_Instructions for the task_: Read through the material below and find each line that has the word "functional"; copy it.
····················
Computed values

compound & symmetry & system & functional & remark & result \\
\hline
orthorhombic Co$_2$Pt$_2$Cu intermetallic & Imm2 & (010) surface, d$_{slab}$ = 3.6 Å & HSE06 hybrid DFT & - & WF 4.63 eV \\
orthorhombic cesium bismuth fluoride CsBi$_2$F$_7$ & Cmmm & - & r2SCAN meta-GGA & doubtful & electron band mass 0.63 m0 \\
trigonal yttrium platinum boride YPt$_2$B & P3$_2$12 & Ir substituting for Pt (IrPt), 1 out of 18 & HSE06 hybrid DFT & doubtful: it includes the strain energy of another functional's geometry & energy of substitution 0.52 eV \\
monoclinic Ge$_6$TeSe$_5$ & Cm & (010) surface, d$_{slab}$ = 17.8 Å & SevenNet-0 (machine-learned potential) & - & surface formation energy 0.21 J/m^2 \\
tetragonal Au$_4$Cu intermetallic & I4/m & (100) surface, d$_{slab}$ = 12.8 Å & vdW-DF-cx & - & N(E) within ~0.2 eV of E$_F$ 0.266 states/eV per atom \\
Ti4Rh3 & R-3 & neutral C interstitial, 28-atom cell & optB86b-vdW & - & N(E) within ~0.4 eV of E$_F$ 1.003 states/eV per atom \\
CoCrP2 & P21/m & (001) surface, 11.6 Å film & DFT-LDA & - & WF 5.42 eV \\
Cd3S2O & Cc & - & HSE06 hybrid DFT & - & calculated band gap 1.60 eV \\
orthorhombic W$_5$Ag intermetallic & Cmmm & (010) surface, d$_{slab}$ = 13.9 Å & HISS & - & N(E) within ~0.2 eV of E$_F$ 0.666 states/eV per atom \\
monoclinic RuCo$_2$Ni$_2$ intermetallic & C2/m & (100) surface, d$_{slab}$ = 10.8 Å & DFT (PBEsol) & - & WF 5.01 eV \\
orthorhombic ZrIr intermetallic & Cmcm & (001) surface, d$_{slab}$ = 8.6 Å & DFT (PBEsol) & - & N(E) within ~0.2 eV of E$_F$ 0.763 states/eV per atom \\
Ba4GaTaO8 & Cmmm & As substituting for O (next to 1 Ga and 1 Ta), 1 in 24 & r2SCAN meta-GGA & - & lattice parameter a 5.951 Å; cell length b 13.12 Å; unit cell dimension c 5.967 Å; average bond length at the dopant site (2 nearest neighbors) 2.454 Å; atomic volume change ΔΩ/Ω$_0$ 6.135 % \\
monoclinic hafnium zirconium titanium nitride Hf$_8$Zr$_3$TiN$_4$ & C2/m & - & PET-MAD-S 1.6 (machine-learned potential) & - & bulk elastic modulus 131 GPa \\
xenotime-type holmium(III) arsenate & - & - & DFT (PBEsol) & - & highest spin moment of any atom 3.874 μB \\
La2Sb & P4/nmm & (101) surface, 16.4 Å film & HSE06 hybrid DFT & doubtful: it includes the strain energy of another functional's geometry & surface formation energy 0.97 J/m^2 \\
orthorhombic rubidium gold bromide Rb$_4$AuBr$_3$ & Cmmm & neutral Br vacancy (VBr) (site 2 of 2), 32-atom cell, μ$_i$ = μ$_i$(pure element) & PET-OMat-S+D3(BJ) (machine-learned potential) & - & defect formation energy 4.09 eV \\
····················
_Task response_:
compound & symmetry & system & functional & remark & result \\
trigonal yttrium platinum boride YPt$_2$B & P3$_2$12 & Ir substituting for Pt (IrPt), 1 out of 18 & HSE06 hybrid DFT & doubtful: it includes the strain energy of another functional's geometry & energy of substitution 0.52 eV \\
La2Sb & P4/nmm & (101) surface, 16.4 Å film & HSE06 hybrid DFT & doubtful: it includes the strain energy of another functional's geometry & surface formation energy 0.97 J/m^2 \\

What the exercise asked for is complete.